§ What you need to do
Produce as output only the lines below starting at the line with "Ni3Si2 (Cmcm), relaxed" and continuing through the line with "Sc6Co8Ni8Si7 (Fm-3m), relaxed", each one exactly as written.

(Saved data entries)
***

Relaxed crystal structures

Ni3Si2 (Cmcm), relaxed in r2SCAN:
{"group": "Cmcm", "cell": {"a": 12.102, "b": 10.698, "c": 6.871}, "sites": [["Ni", "4a", 0, 0, 0], ["Ni", "4c", 0, 0.3824, 0.25], ["Ni", "8f", 0, 0.2343, 0.562], ["Ni", "8g", 0.1812, 0.5033, 0.25], ["Ni", "8g", 0.1965, 0.7529, 0.25], ["Ni", "16h", 0.1723, 0.1183, 0.0603], ["Si", "4c", 0, 0.1553, 0.25], ["Si", "4c", 0, 0.5926, 0.25], ["Si", "8g", 0.1185, 0.9428, 0.25], ["Si", "16h", 0.152, 0.3409, 0.0425]]}

Sc6Co8Ni8Si7 (Fm-3m), relaxed in r2SCAN:
{"group": "Fm-3m", "cell": {"a": 11.373}, "sites": [["Sc", "24e", 0.2095, 0, 0], ["Ni", "32f", 0.3808, 0.3808, 0.3808], ["Co", "32f", 0.1734, 0.1734, 0.1734], ["Si", "4b", 0.5, 0.5, 0.5], ["Si", "24d", 0, 0.25, 0.25]]}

***

§ Result below
Ni3Si2 (Cmcm), relaxed in r2SCAN:
{"group": "Cmcm", "cell": {"a": 12.102, "b": 10.698, "c": 6.871}, "sites": [["Ni", "4a", 0, 0, 0], ["Ni", "4c", 0, 0.3824, 0.25], ["Ni", "8f", 0, 0.2343, 0.562], ["Ni", "8g", 0.1812, 0.5033, 0.25], ["Ni", "8g", 0.1965, 0.7529, 0.25], ["Ni", "16h", 0.1723, 0.1183, 0.0603], ["Si", "4c", 0, 0.1553, 0.25], ["Si", "4c", 0, 0.5926, 0.25], ["Si", "8g", 0.1185, 0.9428, 0.25], ["Si", "16h", 0.152, 0.3409, 0.0425]]}

Sc6Co8Ni8Si7 (Fm-3m), relaxed in r2SCAN:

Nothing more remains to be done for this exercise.